> _Your task_:
What you need to produce from the material below is an exact transcription of the lines from the one with "O 10.319 1.338 12.241" through the one with "O 5.495 6.175 19.577", both included, and no other line.

> _Given entries_:
===

Relaxed structures: amorphous SiO2/HfO2 with an oxide layer of 50% Ti and 50% Y

Each slab has the added oxide between SiO2 below and HfO2 above. Learned potentials melted, quenched and relaxed it. DFT then relaxed only its middle, for up to 12 steps.

A slab (Hf24O110Si24Ti4Y4), relaxed in r2SCAN:
166
Lattice="10.5 0 0 0 10.5 0 0 0 29" pbc="T T F"
O 6.755 5.609 5.435
O 3.919 6.022 5.425
O 9.316 6.219 5.442
O 10.026 8.776 5.441
O 8.464 3.611 5.609
O 1.366 6.71 5.608
O 8.96 0.891 5.824
Si 8.218 5.173 6.008
Si 10.4 7.28 6.009
O 2.693 2.35 6.122
Si 5.292 5.45 6.109
O 5.055 3.831 6.176
O 0.951 0.298 6.289
Si 9.948 10.167 6.292
Si 8.991 2.382 6.528
Si 2.692 6.386 6.459
O 4.995 1.237 6.816
Si 4.161 2.634 6.794
O 0.071 2.704 6.801
Si 1.38 1.749 6.887
O 3.12 7.67 7.353
O 5.299 9.043 7.428
O 5.401 6.365 7.475
O 2.547 5.173 7.553
O 8.339 5.241 7.627
O 10.437 7.407 7.64
O 9.418 9.768 7.79
Si 5.199 0.071 7.943
O 8.08 2.36 7.882
Si 4.609 7.704 8.011
O 3.86 3.095 8.316
O 1.715 1.569 8.451
Si 9.597 8.398 8.64
O 6.625 0.3 8.65
O 3.906 0.121 8.921
Si 3.162 4.442 8.88
O 8.208 7.57 8.909
Si 7.446 1.568 9.15
Si 8.342 5.941 9.068
O 4.453 7.762 9.628
Si 1.564 2.332 9.844
O 4.185 5.276 9.81
O 2.064 3.874 9.903
O 7.078 5.448 9.919
O 9.684 5.576 9.948
O 10.497 2.587 10.034
O 6.5 2.553 10.063
O 10.178 8.893 10.054
O 8.532 0.936 10.172
Si 3.219 10.444 10.392
O 2.158 9.194 10.515
O 2.425 1.334 10.809
Si 4.33 6.587 10.76
Si 9.471 1.905 11.057
Si 0.786 8.665 11.208
Si 6.94 5.759 11.503
Si 9.963 5.869 11.543
O 4.358 10.159 11.49
Si 6.851 2.947 11.606
O 5.718 6.821 11.642
O 0.533 7.105 11.589
O 8.48 3.082 11.651
O 3.163 6.507 11.88
O 6.326 4.395 12.137
O 8.407 6.167 12.085
O 10.319 1.338 12.241
O 0.269 4.854 12.525
O 6.282 1.903 12.68
O 0.654 9.36 12.67
Ti 2.286 5.658 13.335
Hf 4.923 9.628 13.275
O 6.867 9.867 13.415
Y 0.364 2.858 13.621
O 2.434 3.898 13.768
O 2.953 9.214 13.942
Si 1.447 9.843 13.989
O 1.232 0.879 14.375
Hf 7.026 1.25 14.391
O 8.819 2.001 14.445
O 8.827 7.74 14.373
O 3.787 5.864 14.518
O 1.362 6.721 14.594
O 5.427 8.173 14.636
O 4.819 0.572 14.746
Ti 7.313 8.541 14.998
Y 4.133 3.911 15.314
O 0.741 9.217 15.4
O 6.178 2.72 15.62
Hf 10.267 7.372 15.625
Y 3.494 7.7 15.609
O 7.872 10.152 15.63
Y 9.842 0.732 15.806
O 0.455 2.882 15.983
Si 4.024 0.767 16.15
O 3.115 2.11 16.165
O 7.433 7.403 16.552
O 3.114 10.007 16.609
O 10.435 5.857 16.98
O 2.593 4.468 17.236
Ti 1.546 2.788 17.323
O 5.146 0.983 17.357
O 8.276 1.436 17.411
O 5.219 4.422 17.431
O 4.841 7.349 17.405
O 10.069 8.526 17.402
Hf 6.696 2.656 17.566
O 7.774 4.377 17.644
O 2.14 7.545 17.576
O 0.552 0.936 17.778
Hf 6.561 6.132 17.789
Hf 1.405 9.491 17.805
Ti 1.387 5.764 18.106
O 0.595 3.834 18.632
O 2.996 2.402 18.946
Hf 4.007 4.183 19.048
Hf 9.28 0.837 19.08
Hf 9.251 4.558 19.068
O 8.123 6.392 19.129
Hf 3.986 7.74 19.134
Hf 4.264 0.658 19.183
Hf 9.195 8.104 19.179
O 2.885 9.621 19.184
O 8.156 9.737 19.279
O 2.933 5.92 19.374
O 5.591 2.6 19.453
O 8.721 2.702 19.57
O 0.217 6.236 19.557
O 5.495 6.175 19.577
O 5.37 9.546 19.604
O 0.265 9.589 19.581
O 4.395 0.894 21.213
O 9.646 0.9 21.21
O 4.399 4.395 21.213
O 9.649 4.401 21.212
O 4.401 7.9 21.216
O 9.652 7.893 21.213
O 1.67 0.894 21.406
O 6.92 0.896 21.41
O 1.674 4.395 21.408
O 6.924 4.396 21.407
O 1.679 7.894 21.407
O 6.926 7.893 21.409
Hf 0.556 2.645 21.694
Hf 5.806 2.646 21.697
Hf 0.558 6.146 21.697
Hf 5.81 6.145 21.697
Hf 0.559 9.643 21.693
Hf 5.807 9.644 21.698
Hf 3.141 0.893 22.795
Hf 8.391 0.895 22.795
Hf 3.141 4.393 22.797
Hf 8.393 4.395 22.796
Hf 3.145 7.894 22.798
Hf 8.395 7.894 22.797
O 1.992 2.642 23.223
O 4.433 2.644 23.165
O 7.243 2.647 23.224
O 9.683 2.647 23.163
O 1.995 6.145 23.227
O 4.436 6.142 23.166
O 7.246 6.144 23.226
O 9.687 6.145 23.169
O 1.994 9.643 23.222
O 4.436 9.646 23.171
O 7.245 9.643 23.223
O 9.685 9.647 23.161

A slab (Hf24O110Si24Ti4Y4), relaxed in r2SCAN:
166
Lattice="10.5 0 0 0 10.5 0 0 0 29" pbc="T T F"
O 10.09 9.16 5.128
O 9.346 1.275 5.212
O 10.116 6.56 5.197
O 9.196 4.045 5.343
O 2.081 8.043 5.437
Si 0.441 7.893 5.709
O 7.469 5.895 5.878
Si 9.2 10.285 5.903
Si 9.087 5.543 5.988
O 4.703 9.292 6.027
O 7.614 9.796 6
Si 9.341 2.633 6.132
O 5.853 1.203 6.194
O 4.55 5.86 6.184
Si 3.198 8.731 6.509
Si 6.062 10.117 6.539
O 5.995 3.833 6.655
Si 6.083 5.442 6.651
O 0.166 2.857 7.034
Si 6.465 2.39 7.137
O 8.076 2.392 7.112
O 2.293 9.936 7.103
O 10.027 10.475 7.309
Si 3.392 6.002 7.385
O 0.282 7.858 7.35
O 1.754 5.787 7.452
O 9.614 5.577 7.565
O 3.493 7.612 7.662
Si 1.002 10.329 8.003
O 6.267 6.156 8.094
Si 0.398 6.431 8.161
O 6.15 9.936 8.155
O 3.85 4.76 8.355
O 1.461 1.271 8.584
Si 0.568 2.601 8.576
O 6.029 2.026 8.654
O 1.459 3.784 9.2
Si 6.371 0.58 9.314
O 0.92 9.422 9.339
O 9.734 2.426 9.43
Si 2.85 4.448 9.648
Si 6.603 5.781 9.696
O 0.158 6.838 9.673
O 7.902 0.592 9.866
O 7.502 4.457 10.039
O 7.465 7.001 10.288
Si 0.217 8.378 10.294
O 2.459 5.843 10.41
O 5.338 0.322 10.507
Si 9.053 1.508 10.552
O 5.287 5.576 10.677
O 9.234 8.785 10.703
O 3.609 3.565 10.759
O 10.203 0.714 11.383
Si 7.973 8.027 11.406
O 1.224 8.001 11.524
O 8.436 2.505 11.649
Si 7.506 3.817 11.58
Si 4.786 4.305 11.61
Si 1.517 6.363 11.624
O 6.743 8.995 11.718
O 5.986 3.274 11.811
Si 5.431 9.938 11.849
O 0.331 5.466 12.131
O 4.062 9.156 12.113
O 7.898 4.797 12.764
O 8.594 7.579 12.854
O 2.5 6.579 12.95
O 5.775 0.389 13.124
O 4.264 4.735 13.089
Ti 10.47 0.716 13.199
Y 2.729 8.719 13.601
O 0.545 9.555 13.708
Y 9.534 5.561 13.823
O 8.898 0.54 14.021
O 0.982 1.989 14.014
Si 3.139 5.464 13.989
Hf 8.973 8.93 14.415
O 2.01 4.549 14.61
Si 5.77 10.324 14.641
O 7.007 9.281 14.902
O 4.218 9.8 14.924
O 3.75 6.588 15.027
O 9.614 7.247 15.334
Ti 0.98 3.08 15.472
O 5.935 1.004 15.745
O 10.035 4.331 15.655
Y 8.286 0.983 16.252
O 9.485 9.603 16.274
O 2.524 2.708 16.541
Y 3.759 0.802 16.584
O 10.288 2.158 16.641
Ti 3.539 7.065 16.82
O 2.59 8.601 16.869
Hf 9.828 7.884 17.295
O 2.486 5.847 17.626
O 7.853 2.527 17.747
Hf 9.651 3.882 17.733
O 10.227 5.985 17.814
O 5.064 7.467 17.76
O 4.689 2.311 18.039
O 1.604 0.288 18.111
O 7.655 10.433 18.106
O 4.758 4.865 18.198
O 7.856 4.955 18.162
Hf 3.012 3.736 18.276
O 8.138 7.804 18.329
O 4.522 10.112 18.281
Hf 6.329 3.61 18.572
O 1.023 3.979 18.594
Hf 6.319 8.968 18.613
Ti 2.281 9.139 18.738
O 0.687 8.122 18.831
O 9.724 2.413 19.445
Hf 1.138 6.052 19.407
O 3.027 7.595 19.585
Hf 8.151 1.111 19.673
Hf 0.935 1.324 19.727
O 2.819 2.283 19.74
Hf 7.988 6.248 19.69
Hf 4.595 6.341 19.686
Hf 4.555 1.069 19.758
O 6.365 2.237 20.001
O 6.277 7.519 20.016
O 2.902 5.036 20.126
O 6.356 4.984 20.188
O 9.799 5.398 20.212
O 6.276 10.219 20.216
O 2.797 10.259 20.236
O 9.851 10.484 20.177
O 1.072 0.99 21.831
O 4.584 0.985 21.836
O 8.084 0.989 21.833
O 1.067 6.237 21.829
O 4.583 6.234 21.831
O 8.071 6.24 21.832
O 1.073 3.714 22.022
O 4.575 3.708 22.02
O 8.073 3.713 22.024
O 1.078 8.964 22.018
O 4.58 8.961 22.023
O 8.079 8.962 22.029
Hf 2.824 4.827 22.31
Hf 6.324 4.831 22.314
Hf 9.822 4.832 22.313
Hf 2.829 10.08 22.315
Hf 6.331 10.08 22.318
Hf 9.829 10.084 22.316
Hf 1.073 2.247 23.414
Hf 4.576 2.247 23.415
Hf 8.076 2.246 23.415
Hf 1.075 7.497 23.409
Hf 4.578 7.494 23.412
Hf 8.077 7.494 23.416
O 2.826 0.955 23.782
O 6.332 0.956 23.787
O 9.829 0.956 23.789
O 2.825 3.396 23.84
O 6.322 3.397 23.844
O 9.823 3.398 23.842
O 2.825 6.205 23.774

===

> _Output for this exercise_:
O 10.319 1.338 12.241
O 0.269 4.854 12.525
O 6.282 1.903 12.68
O 0.654 9.36 12.67
Ti 2.286 5.658 13.335
Hf 4.923 9.628 13.275
O 6.867 9.867 13.415
Y 0.364 2.858 13.621
O 2.434 3.898 13.768
O 2.953 9.214 13.942
Si 1.447 9.843 13.989
O 1.232 0.879 14.375
Hf 7.026 1.25 14.391
O 8.819 2.001 14.445
O 8.827 7.74 14.373
O 3.787 5.864 14.518
O 1.362 6.721 14.594
O 5.427 8.173 14.636
O 4.819 0.572 14.746
Ti 7.313 8.541 14.998
Y 4.133 3.911 15.314
O 0.741 9.217 15.4
O 6.178 2.72 15.62
Hf 10.267 7.372 15.625
Y 3.494 7.7 15.609
O 7.872 10.152 15.63
Y 9.842 0.732 15.806
O 0.455 2.882 15.983
Si 4.024 0.767 16.15
O 3.115 2.11 16.165
O 7.433 7.403 16.552
O 3.114 10.007 16.609
O 10.435 5.857 16.98
O 2.593 4.468 17.236
Ti 1.546 2.788 17.323
O 5.146 0.983 17.357
O 8.276 1.436 17.411
O 5.219 4.422 17.431
O 4.841 7.349 17.405
O 10.069 8.526 17.402
Hf 6.696 2.656 17.566
O 7.774 4.377 17.644
O 2.14 7.545 17.576
O 0.552 0.936 17.778
Hf 6.561 6.132 17.789
Hf 1.405 9.491 17.805
Ti 1.387 5.764 18.106
O 0.595 3.834 18.632
O 2.996 2.402 18.946
Hf 4.007 4.183 19.048
Hf 9.28 0.837 19.08
Hf 9.251 4.558 19.068
O 8.123 6.392 19.129
Hf 3.986 7.74 19.134
Hf 4.264 0.658 19.183
Hf 9.195 8.104 19.179
O 2.885 9.621 19.184
O 8.156 9.737 19.279
O 2.933 5.92 19.374
O 5.591 2.6 19.453
O 8.721 2.702 19.57
O 0.217 6.236 19.557
O 5.495 6.175 19.577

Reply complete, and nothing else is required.